*Exercise instructions*.
Copy each of the records exactly; leave nothing out.

*Data listing*.
First-principles data

Formula	Symmetry	Case	Method	Remark	Computed band gap [eV]	expt.
AgAuCuSbTe4	P222	-	HSE06	-	0.0	-
Rb2MnSnS4	I-42m	-	LDA	-	1.2	-
HfS2	R-3m	-1% uniaxial strain along [0001]	evGW0@PBEsol	doubtful: the step to a band edge, which was taken from another method's bands, may not hold here	2.0	unstrained HfS2 (P-3m1): band gap = 1.96 eV
LaY3Ag4Te8	P1	-	HISS	-	1.6	-
2H-WSe2	-	+1.5% shear strain between [11-20] and [0001]	DD-r2SCANH	-	1.5	unstrained WSe2 (P63/mmc): band gap = 1.2 eV (indirect)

*Your response*.
First-principles data

Formula	Symmetry	Case	Method	Remark	Computed band gap [eV]	expt.
AgAuCuSbTe4	P222	-	HSE06	-	0.0	-
Rb2MnSnS4	I-42m	-	LDA	-	1.2	-
HfS2	R-3m	-1% uniaxial strain along [0001]	evGW0@PBEsol	doubtful: the step to a band edge, which was taken from another method's bands, may not hold here	2.0	unstrained HfS2 (P-3m1): band gap = 1.96 eV
LaY3Ag4Te8	P1	-	HISS	-	1.6	-
2H-WSe2	-	+1.5% shear strain between [11-20] and [0001]	DD-r2SCANH	-	1.5	unstrained WSe2 (P63/mmc): band gap = 1.2 eV (indirect)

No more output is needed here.